▶ Your goal:
Your output should be the lines from the start of the data through the line containing "O 6.381 6.65 21.669", exactly and nothing more.

Collected data
+---+

O 5.948 5.573 19.449
Si 2.061 0.755 19.685
O 8.989 7.727 19.798
O 0.559 1.273 20.045
O 6.66 10.061 20.135
Si 7.524 0.537 20.409
O 10.721 4.731 20.381
O 9.121 0.249 20.585
O 2.925 0.56 21.029
Si 6.385 5.179 20.964
Si 10.381 1.022 21.209
O 7.828 4.519 21.229
Si 9.188 7.981 21.393
Hf 5.994 8.79 21.468
O 5.281 4.144 21.586
O 6.381 6.65 21.669
O 10.363 8.942 21.739
O 7.071 1.2 21.802
O 3.247 5.742 21.816
Hf 9.71 4.451 21.99
O 4.145 8.214 22.043
O 10.022 2.405 22.055
O 9.316 6.569 22.243
O 7.849 8.564 22.219
O 2.849 3.124 22.318
Si 3.885 4.349 22.343
O 1.545 7.682 22.303
O 11.035 0.267 22.488
Si 3.008 7.168 22.525
O 5.384 10.265 22.731
Hf 3.146 1.017 22.941
O 11.289 4.8 23.3
Hf 0.689 9.218 23.278
O 2.58 9.94 23.443
Hf 7.574 6.622 23.494
Hf 6.574 0.832 23.69
O 4.898 1.941 23.741
O 1.587 1.796 23.886
O 3.836 4.582 24.002
O 6.465 4.989 23.974
Hf 10.43 1.522 24.109
O 8.855 4.846 24.105
O 8.404 1.964 24.161
O 3.339 7.188 24.201
O 5.873 7.596 24.201
Hf 1.843 3.811 24.323
Hf 4.432 9.175 24.28
O 11.458 7.811 24.814
Hf 10.426 6.015 24.885
O 8.727 7.435 24.944
O 10.633 10.584 24.887
O 6.217 10.126 25.043
Hf 5.033 5.903 25.137
O 3.712 0.316 25.215
Hf 7.499 3.587 25.165
O 10.995 3.056 25.409
O 1.375 5.461 25.621
O 6.576 1.65 25.702
Hf 4.538 2.179 25.874
O 2.712 2.992 26.05
O 5.583 3.991 26.087
Hf 2.15 7.297 26.16
O 3.711 8.751 26.184
O 6.697 6.248 26.477
O 3.754 6.003 26.663
O 8.602 9.746 26.676
O 9.784 5.971 26.762
Hf 6.818 -0.271 26.906
Hf 8.294 7.563 26.936
Hf 10.52 10.399 26.937
O 1.453 0.755 27.006
O 1.275 9.098 27.023
O 7.992 3.731 27.06
Hf 3.017 10.452 27.056
O 9.923 1.431 27.183
Hf 0.934 2.695 27.299
O 4.686 0.869 27.509
O 6.495 8.788 27.71
Hf 6.504 4.89 28.042
O 1.932 6.876 28.224
O 9.969 7.918 28.176
O 7.264 1.104 28.344
O 10.387 3.886 28.354
Hf 8.872 2.47 28.524
O 2.236 3.766 28.471
O 4.897 3.64 28.609
Hf 3.371 5.45 28.639
O 8.018 6.143 28.703
Hf 9.951 5.829 28.896
O 5.218 6.361 29
O 2.764 9.69 29.02
O 10.615 10.31 29.028
Hf 0.827 8.487 29.126
Hf 5.594 1.852 29.346
O 0.922 1.838 29.509
Hf 5.77 8.297 29.538
O 7.291 3.437 29.554
O 5.404 10.444 29.809
O 3.729 1.472 30.056
Hf 2.361 2.938 30.342
O 11.059 6.914 30.274
O 9.269 1.85 30.427
O 2.905 5.089 30.533
O 7.385 8.18 30.524
Hf 10.895 0.463 30.735
Hf 3.603 10.327 30.667
O 9.53 4.635 30.881
O 4.401 8.432 31.043
O 0.916 9.333 31.041
O 5.851 2.469 31.39
Hf 7.925 3.204 31.535
O 1.947 0.821 31.764
O 1.057 3.661 31.794
Si 10.575 4.471 32.09
Si 7.706 8.378 32.093
O 3.499 3.349 32.222
O 7.077 4.894 32.222
Hf 11.156 7.836 32.279
O 9.877 0.065 32.434
O 2.384 7.182 32.417
O 9.165 7.816 32.376
O 7.453 9.922 32.477
Hf 2.506 5.152 32.593
Si 4.83 2.57 32.659
O 7.799 1.679 32.796
O 11.224 5.779 32.77
O 6.493 7.558 32.906
O 3.221 9.805 32.861
Si 8.404 0.218 33.074
Si 2.753 0.441 33.144
O 4.262 1.093 33.058
O 4.72 5.906 33.087
Hf 4.054 7.917 33.097
O 9.763 3.534 33.186
Si 6.369 5.904 33.226
O 5.438 3.297 33.994
O 11.205 8.69 34.088
O 1.935 0.741 34.472
O 2.421 5.147 34.568
O 7.185 5.806 34.647
O 8.264 0.039 34.706
Si 9.985 3.396 34.838
O 3.424 7.556 34.973
O 11.505 2.848 35.206
O 8.791 2.491 35.416
O 9.665 4.886 35.366
O 9.262 7.437 35.404
O 3.488 2.519 35.496
Si 5.112 2.781 35.515
Si 10.762 8.104 35.508
Si 1.957 1.936 35.571
Si 8.508 6.015 35.567
Si 2.435 6.401 35.576
Si 7.805 1.222 35.697
O 6.194 1.555 35.677
O 11.827 6.952 35.902
O 5.441 3.788 36.769
O 10.781 9.164 36.782
O 1.851 1.264 37.051
O 2.835 5.813 37.059
O 7.936 5.904 37.091
O 8.13 0.768 37.215
H 10.722 3.708 37.328
O 3.752 8.027 37.929

Cu 8.218 7.466 3.571
Cu 10.746 7.466 3.572
Cu 13.273 7.467 3.57
Cu 1.897 3.261 4.216
Cu 4.426 3.26 4.212
Cu 6.956 3.261 4.216
Cu 9.483 3.261 4.218
Cu 5.692 9.759 4.295
Cu 8.221 9.759 4.296
Cu 10.748 9.759 4.295
Cu 13.275 9.759 4.295
Cu 4.428 5.736 5.031
Cu 6.957 5.735 5.035
Cu 9.485 5.735 5.037
Cu 12.012 5.736 5.035
Cu 3.164 1.405 5.23
Cu 5.692 1.405 5.231
Cu 8.219 1.403 5.228
Cu 10.751 1.403 5.228
Cu 4.429 8.048 5.732
Cu 6.957 8.047 5.737
Cu 9.485 8.047 5.737
Cu 12.014 8.049 5.737
Cu 3.166 3.955 6.228
Cu 5.691 3.955 6.228
Cu 8.221 3.955 6.237
Cu 10.75 3.955 6.237
Cu 6.96 10.356 6.439
Cu 9.487 10.358 6.441
Cu 12.014 10.357 6.439
Cu 14.543 10.355 6.437
Cu 1.906 2.096 7.246
Cu 4.432 2.097 7.248
Cu 6.957 2.096 7.246
Cu 9.488 2.094 7.24
Cu 3.168 6.337 7.169
Cu 5.691 6.336 7.168
Cu 8.222 6.337 7.174
Cu 10.752 6.337 7.175
Cu 5.696 8.627 7.903
Cu 8.228 8.631 7.906
Cu 10.753 8.63 7.907
Cu 13.283 8.628 7.904
Cu 4.432 4.531 8.309
Cu 6.952 4.535 8.305
Cu 9.489 4.534 8.312
Cu 12.025 4.536 8.305
Cu 0.64 0.326 8.453
Cu 3.169 0.331 8.46
Cu 5.698 0.33 8.46
Cu 8.227 0.326 8.454
Cu 3.176 2.62 9.319
Cu 5.689 2.62 9.318
Cu 8.209 2.624 9.3
Cu 10.77 2.624 9.299
Cu 6.957 6.887 9.45
Cu 12.023 6.889 9.448
Cu 4.434 6.878 9.452
Cu 9.49 6.897 9.453
Cu 6.962 9.486 9.899
Cu 9.49 9.497 9.911
Cu 12.019 9.486 9.899
Cu 14.547 9.483 9.902
Cu 3.174 4.796 10.447
Cu 5.694 4.794 10.447
Cu 8.214 4.827 10.429
Cu 10.766 4.829 10.428
Cu 0.641 0.726 10.876
Cu 3.164 0.732 10.887
Cu 5.697 0.732 10.887
Cu 8.22 0.727 10.876
Cu 9.491 2.828 11.342
Cu 5.697 8.061 11.43
Cu 8.222 8.08 11.436
Cu 10.755 8.08 11.435
Cu 13.28 8.06 11.429
Cu 1.925 2.767 11.478
Cu 4.432 2.756 11.503
Cu 6.939 2.766 11.477
Cu 4.433 6.056 12.096
Cu 6.951 6.068 12.099
Cu 9.489 6.084 12.084
Cu 12.027 6.068 12.098

Ta -2.356 -2.186 14.463
Si -8.439 -10.897 15.138
Si -10.741 -6.552 15.107
Si -3.622 -4.383 15.134
Si -13.203 -10.932 15.157
Si -5.918 -6.597 15.19
Si -8.344 -4.351 15.166
Si -5.808 -0.058 15.184
Si -1.085 -0.004 15.162
Si -9.482 -2.188 15.546
Si -4.812 -8.789 15.846
Si -9.593 -8.747 15.781
Si -4.691 -2.208 15.874
Ta -8.485 -6.506 16.444
Ta -10.685 -4.317 16.445
Ta -8.238 -0.078 16.398
Ta -8.229 -13.07 16.483
Ta -10.804 -11.005 16.544
Ta -3.59 -6.598 16.538
Ta -6.016 -10.979 16.631
Ta -5.932 -4.468 16.599
Si -7.271 -8.658 17.123
Si -6.963 -2.26 17.283
Si -2.3 -2.11 17.361
Si -11.871 -8.72 17.511
Si -3.383 -4.272 17.728
Si -8.539 -10.543 17.881
Si -10.905 -6.414 17.892
Si -9.451 -2.285 17.918
Si -13.165 -10.88 17.958
Si -5.095 -12.93 18.348
Si -6.782 -6.473 18.256
Si -9.812 -12.805 18.421
Zr -7.974 -4.123 19.235
Zr -4.211 -2.222 19.246
Zr -5.774 -8.83 19.335
Zr -9.165 -7.515 19.408
Zr -7.367 -0.746 19.428
Zr -10.822 -10.568 19.507
Zr -4.821 -5.439 19.539
Zr -7.308 -12.155 19.561
Zr -1.779 -4.778 20.127
Zr -12.374 -7.914 20.198
Zr -0.718 -1.585 20.425
Zr -4.237 -11.391 20.539
N -9.168 -5.657 20.733
N -6.286 -10.537 20.866
N -10.368 -8.811 20.874
N -4.946 -7.29 20.863
N -3.92 -3.962 20.933
N -8.056 -2.349 20.887
N -2.804 -0.774 20.88
N -11.712 -12.138 20.967
Zr -9.634 -12.978 21.411
Zr -8.297 -9.721 21.415
Zr -7.071 -6.454 21.367
Zr -6.014 -3.165 21.525
Zr -9.006 -3.9 22.18
Zr -3.001 -2.504 22.246
Zr -11.359 -10.317 22.345
Zr -5.262 -9.007 22.284
Zr -10.17 -7.063 22.264
Zr -4.044 -5.774 22.324
Zr -6.54 -12.341 22.389
Zr -7.83 -0.591 22.372
Al -8.949 -11.348 23.7
Al -4.183 -11.335 23.715
Al -7.743 -8.059 23.669
Al -2.951 -8.055 23.732
Al -6.572 -4.837 23.698
Al -1.763 -4.773 23.712
Al -0.637 -1.596 23.691
Al -5.373 -1.51 23.724
Zr -11.268 -12.315 25.106
Zr -6.62 -10.39 25.107
Zr -10.076 -9.039 25.106
Zr -5.428 -7.114 25.107
Zr -8.885 -5.763 25.106
Zr -4.237 -3.837 25.107
Zr -7.693 -2.487 25.106
Zr -3.045 -0.561 25.107
Zr -4.771 -12.99 25.991
Zr -3.579 -9.714 25.991
Zr -2.387 -6.438 25.991
Zr -1.196 -3.162 25.991
N -6.848 -12.183 26.555
N -11.042 -10.523 26.555
N -5.657 -8.907 26.555
N -9.85 -7.246 26.555
N -4.465 -5.631 26.555
N -8.658 -3.97 26.555
N -3.273 -2.354 26.555
N -7.467 -0.694 26.555
Zr -8.945 -11.35 27.021
Zr -7.753 -8.074 27.021
Zr -6.561 -4.798 27.021
Zr -5.369 -1.522 27.021
Zr -12.01 -12.004 27.983
Zr -5.876 -10.701 27.983
Zr -10.818 -8.727 27.983
Zr -4.685 -7.425 27.983
Zr -9.627 -5.451 27.983
Zr -3.493 -4.148 27.983
Zr -8.435 -2.175 27.983
Zr -2.301 -0.872 27.983
Al -9.541 -12.991 29.241
Al -8.349 -9.715 29.241
Al -7.157 -6.438 29.241
Al -5.966 -3.162 29.241
Al -4.775 -12.988 29.409
Al -3.583 -9.712 29.409
Al -2.392 -6.436 29.409
Al -1.2 -3.16 29.409

The strained slab of Cmcm Zr3AlN(010) alone (16 Al, 16 N and 48 Zr atoms), relaxed in r2SCAN+rVV10:
80
Lattice="-9.5344 0 0 -4.7672 -13.1051 0 0 0 23.04" pbc="T T F"
Zr -7.375 -12.012 6.601
Zr -10.561 -10.763 6.601
Zr -6.183 -8.736 6.601
Zr -9.37 -7.487 6.601
Zr -4.991 -5.46 6.601
Zr -8.178 -4.21 6.601
Zr -3.799 -2.184 6.601
Zr -6.986 -0.934 6.601
Zr -4.201 -11.388 7.492
Zr -3.009 -8.112 7.492
Zr -1.817 -4.835 7.492
Zr -0.625 -1.559 7.492
N -11.62 -12.206 7.864
N -6.316 -10.569 7.864
N -10.428 -8.93 7.864
N -5.124 -7.293 7.864
N -9.236 -5.654 7.864
N -3.932 -4.017 7.864
N -8.045 -2.378 7.864
N -2.74 -0.74 7.864
Zr -9.564 -13.026 8.524
Zr -8.372 -9.75 8.524
Zr -7.18 -6.474 8.524
Zr -5.988 -3.197 8.524
Zr -6.52 -12.365 9.372
Zr -11.415 -10.411 9.371
Zr -5.329 -9.088 9.372
Zr -10.224 -7.135 9.372
Zr -4.137 -5.812 9.372
Zr -9.032 -3.858 9.371
Zr -2.945 -2.536 9.372
Zr -7.84 -0.582 9.372
Al -4.201 -11.388 10.738
Al -3.009 -8.111 10.738
Al -1.817 -4.835 10.738
Al -0.625 -1.559 10.738
Al -8.967 -11.388 10.782
Al -7.776 -8.112 10.782
Al -6.584 -4.836 10.782
Al -5.392 -1.559 10.782
Zr -11.292 -12.351 12.153
Zr -6.644 -10.425 12.155
Zr -10.1 -9.075 12.153
Zr -5.452 -7.149 12.155
Zr -8.908 -5.798 12.153
Zr -4.26 -3.873 12.155
Zr -7.716 -2.522 12.153
Zr -3.068 -0.597 12.155
Zr -4.795 -13.026 13.038
Zr -3.603 -9.749 13.038
Zr -2.411 -6.473 13.038
Zr -1.219 -3.197 13.038
N -6.872 -12.219 13.603
N -11.066 -10.558 13.602
N -5.68 -8.942 13.603
N -9.874 -7.282 13.602
N -4.488 -5.666 13.603
N -8.682 -4.006 13.602
N -3.297 -2.39 13.603
N -7.49 -0.729 13.602
Zr -8.968 -11.386 14.069
Zr -7.776 -8.11 14.069
Zr -6.585 -4.833 14.069
Zr -5.393 -1.557 14.069
Zr -12.034 -12.039 15.03
Zr -5.9 -10.736 15.03
Zr -10.842 -8.763 15.03
Zr -4.708 -7.46 15.03
Zr -9.65 -5.487 15.03
Zr -3.516 -4.184 15.03
Zr -8.459 -2.21 15.03
Zr -2.325 -0.908 15.03
Al -9.564 -13.027 16.289
Al -8.373 -9.75 16.289
Al -7.181 -6.474 16.289
Al -5.989 -3.198 16.289
Al -4.799 -13.024 16.456
Al -3.607 -9.748 16.456
Al -2.415 -6.471 16.456
Al -1.223 -3.195 16.456

The interface (16 Al, 16 N, 72 Si, 36 Ta and 48 Zr atoms), relaxed in r2SCAN+rVV10:
188
Lattice="-9.5344 0 0 -4.7672 -13.1051 0 0 0 35.84" pbc="T T F"
Si -12.929 -10.701 6.574
Si -8.162 -10.701 6.574
Si -10.899 -6.762 6.578
Si -6.132 -6.762 6.578
Si -8.162 -4.148 6.574
Si -3.395 -4.148 6.574
Si -6.132 -0.209 6.578
Si -1.365 -0.209 6.578
Si -9.535 -8.736 7.001
Si -4.768 -8.736 7.001
Si -9.535 -2.184 7.001
Si -4.768 -2.184 7.001
Ta -13.17 -13.098 7.728
Ta -8.403 -13.098 7.728
Ta -10.665 -10.925 7.732
Ta -5.897 -10.925 7.732
Ta -8.403 -6.546 7.728
Ta -3.635 -6.546 7.728
Ta -10.665 -4.372 7.732
Ta -5.897 -4.372 7.732
Si -11.917 -8.735 8.353
Si -7.15 -8.735 8.353
Si -7.15 -2.183 8.353
Si -2.383 -2.183 8.353
Si -10.804 -13.087 9.159
Si -6.037 -13.087 9.159
Si -13.028 -10.936 9.158
Si -8.261 -10.936 9.158
Si -10.804 -6.534 9.159
Si -6.037 -6.534 9.159
Si -8.261 -4.384 9.158
Si -3.494 -4.384 9.158
Ta -9.537 -8.736 9.777
Ta -4.77 -8.736 9.777
Ta -9.537 -2.184 9.777
Ta -4.77 -2.184 9.777
Si -10.772 -10.9 10.433
Si -6.005 -10.9 10.433
Si -8.296 -6.571 10.43
Si -3.529 -6.571 10.43
Si -10.772 -4.348 10.433
Si -6.005 -4.348 10.433
Si -8.296 -0.019 10.43
Si -3.529 -0.019 10.43
Si -11.92 -8.736 11.047
Si -7.152 -8.736 11.047
Si -7.152 -2.183 11.047
Si -2.385 -2.183 11.047
Ta -13.11 -10.921 11.811
Ta -8.343 -10.921 11.811
Ta -10.726 -6.553 11.811
Ta -5.959 -6.553 11.811
Ta -8.343 -4.368 11.811
Ta -3.575 -4.368 11.811
Ta -5.959 0 11.811
Ta -1.192 0 11.811
Si -4.749 -8.738 12.539
Si -9.568 -2.191 12.54
Si -9.518 -8.734 12.551
Si -4.773 -2.186 12.551
Si -13.18 -13.1 13.231
Si -8.404 -6.559 13.223
Si -3.601 -6.56 13.195
Si -5.924 -4.366 13.201
Si -8.397 -13.094 13.257
Si -10.629 -10.941 13.264
Si -5.876 -10.944 13.277
Si -10.707 -4.395 13.268
Ta -7.207 -2.188 13.832
Ta -11.857 -8.729 13.854
Ta -7.112 -8.734 13.858
Ta -2.424 -2.197 13.905
Si -13.084 -10.915 14.492
Si -5.834 -6.587 14.504
Si -8.331 -10.935 14.563
Si -8.468 -4.38 14.557
Si -3.685 -4.379 14.582
Si -5.884 -0.02 14.636
Si -1.162 -0.032 14.626
Si -10.633 -6.549 14.655
Si -4.713 -8.802 15.097
Si -9.583 -2.23 15.056
Si -9.466 -8.722 15.172
Si -4.837 -2.174 15.164
Ta -13.103 -13.034 15.93
Ta -8.217 -6.556 15.909
Ta -3.567 -6.63 15.853
Ta -6.091 -4.384 15.864
Ta -10.596 -10.939 15.988
Ta -3.501 -0.019 15.963
Ta -5.832 -11.021 16.06
Ta -10.807 -4.369 16.055
Si -7.373 -2.169 16.478
Si -6.86 -8.752 16.741
Si -11.507 -8.533 16.796
Si -2.968 -2.487 16.775
Si -12.878 -10.718 17.1
Si -5.845 -6.524 17.287
Si -8.432 -10.877 17.428
Ta -0.835 -1.424 17.444
Si -4.049 -4.76 17.497
Si -8.823 -3.693 17.56
Ta -4.332 -8.573 17.72
Ta -9.136 -8.458 17.807
Ta -5.34 -2.399 17.799
Si -11.588 -12.489 18.074
Si -9.542 -5.906 18.118
Si -6.841 -12.38 18.229
Zr -11.927 -6.67 19.134
Zr -6.913 -4.806 19.245
Zr -8.025 -1.542 19.245
Zr -4.561 -11.43 19.318
Zr -10.957 -10.01 19.283
Zr -4.51 -0.078 19.297
Zr -6.175 -8.08 19.518
Zr -3.352 -3.274 19.486
Zr -9.982 -4.054 20.177
Zr -7.721 -10.639 20.266
Zr -8.964 -7.294 20.444
Zr -1.559 -0.822 20.394
N -9.769 -11.392 20.785
N -5.676 -9.894 20.788
N -11.068 -8.194 20.788
N -6.795 -6.439 20.833
N -2.536 -4.903 20.78
N -7.888 -3.271 20.788
N -9.047 -0.004 20.836
N -3.67 -1.552 20.862
Zr -11.789 -12.285 21.312
Zr -3.601 -8.959 21.28
Zr -4.651 -5.71 21.332
Zr -5.797 -2.436 21.27
Zr -5.33 -11.589 22.247
Zr -10.032 -9.657 22.217
Zr -11.233 -6.386 22.189
Zr -7.691 -4.989 22.22
Zr -8.838 -1.791 22.226
Zr -8.784 -12.928 22.252
Zr -6.544 -8.319 22.328
Zr -2.782 -3.12 22.307
Al -12.427 -10.624 23.597
Al -7.672 -10.631 23.64
Al -8.88 -7.328 23.623
Al -4.081 -7.348 23.619
Al -10.014 -4.102 23.64
Al -5.264 -4.064 23.612
Al -6.444 -0.807 23.61
Al -1.666 -0.794 23.635
Zr -13.55 -12.939 25.028
Zr -10.094 -11.588 25.03
Zr -5.207 -9.662 25.028
Zr -11.286 -8.312 25.03
Zr -6.399 -6.386 25.028
Zr -2.943 -5.036 25.03
Zr -7.591 -3.11 25.028
Zr -4.135 -1.759 25.03
Zr -7.053 -12.264 25.913
Zr -8.245 -8.988 25.913
Zr -9.436 -5.711 25.913
Zr -1.094 -2.435 25.913
N -9.13 -13.071 26.478
N -4.981 -11.455 26.477
N -10.322 -9.795 26.478
N -6.173 -8.179 26.477
N -11.514 -6.518 26.478
N -7.365 -4.903 26.477
N -3.171 -3.242 26.478
N -8.557 -1.626 26.477
Zr -12.418 -10.627 26.944
Zr -4.076 -7.351 26.944
Zr -5.268 -4.075 26.944
Zr -6.459 -0.799 26.944
Zr -9.35 -11.277 27.905
Zr -5.949 -9.974 27.905
Zr -10.542 -8.001 27.905
Zr -7.141 -6.698 27.905
Zr -2.199 -4.724 27.905
Zr -8.333 -3.422 27.905
Zr -3.391 -1.448 27.905
Zr -9.525 -0.145 27.905
Al -11.823 -12.263 29.163
Al -3.48 -8.987 29.163
Al -4.672 -5.711 29.163
Al -5.864 -2.434 29.163
Al -7.057 -12.266 29.331
Al -8.249 -8.989 29.331
Al -9.441 -5.713 29.331
Al -1.098 -2.437 29.331

The interface (16 Al, 16 N, 72 Si, 36 Ta and 48 Zr atoms), relaxed in r2SCAN+rVV10:
188
Lattice="-9.5344 0 0 -4.7672 -13.1051 0 0 0 35.84" pbc="T T F"
Si -12.929 -10.701 6.805
Si -8.162 -10.701 6.805
Si -10.899 -6.762 6.809
Si -6.132 -6.762 6.809
Si -8.162 -4.148 6.805
Si -3.395 -4.148 6.805
Si -6.132 -0.209 6.809
Si -1.365 -0.209 6.809
Si -9.535 -8.736 7.233
Si -4.768 -8.736 7.233
Si -9.535 -2.184 7.233
Si -4.768 -2.184 7.233
Ta -13.17 -13.098 7.96
Ta -8.403 -13.098 7.96
Ta -10.665 -10.925 7.964
Ta -5.897 -10.925 7.964
Ta -8.403 -6.546 7.96
Ta -3.635 -6.546 7.96
Ta -10.665 -4.372 7.964
Ta -5.897 -4.372 7.964
Si -11.917 -8.735 8.585
Si -7.15 -8.735 8.585
Si -7.15 -2.183 8.585
Si -2.383 -2.183 8.585
Si -10.804 -13.087 9.39
Si -6.037 -13.087 9.39
Si -13.028 -10.936 9.39
Si -8.261 -10.936 9.39
Si -10.804 -6.534 9.39
Si -6.037 -6.534 9.39
Si -8.261 -4.384 9.39
Si -3.494 -4.384 9.39
Ta -9.537 -8.736 10.008
Ta -4.77 -8.736 10.008
Ta -9.537 -2.184 10.008
Ta -4.77 -2.184 10.008
Si -10.772 -10.9 10.665
Si -6.005 -10.9 10.665
Si -8.296 -6.571 10.662
Si -3.529 -6.571 10.662
Si -10.772 -4.348 10.665
Si -6.005 -4.348 10.665
Si -8.296 -0.019 10.662
Si -3.529 -0.019 10.662
Si -11.92 -8.736 11.278
Si -7.152 -8.736 11.278
Si -7.152 -2.183 11.278
Si -2.385 -2.183 11.278
Ta -13.11 -10.921 12.043
Ta -8.343 -10.921 12.043
Ta -10.726 -6.553 12.043
Ta -5.959 -6.553 12.043
Ta -8.343 -4.368 12.043
Ta -3.575 -4.368 12.043
Ta -5.959 0 12.043
Ta -1.192 0 12.043
Si -9.526 -8.734 12.786
Si -4.778 -8.741 12.784
Si -9.533 -2.184 12.807
Si -4.767 -2.184 12.754
Si -13.182 -13.103 13.488
Si -8.415 -13.102 13.474
Si -10.673 -10.933 13.458
Si -5.928 -10.946 13.486
Si -8.371 -6.529 13.484
Si -3.63 -6.542 13.452
Si -10.652 -4.369 13.486
Si -5.885 -4.37 13.475
Ta -11.92 -8.738 14.068
Ta -7.152 -8.738 14.099
Ta -7.16 -2.184 14.071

+---+

▶ Your response:
O 5.948 5.573 19.449
Si 2.061 0.755 19.685
O 8.989 7.727 19.798
O 0.559 1.273 20.045
O 6.66 10.061 20.135
Si 7.524 0.537 20.409
O 10.721 4.731 20.381
O 9.121 0.249 20.585
O 2.925 0.56 21.029
Si 6.385 5.179 20.964
Si 10.381 1.022 21.209
O 7.828 4.519 21.229
Si 9.188 7.981 21.393
Hf 5.994 8.79 21.468
O 5.281 4.144 21.586
O 6.381 6.65 21.669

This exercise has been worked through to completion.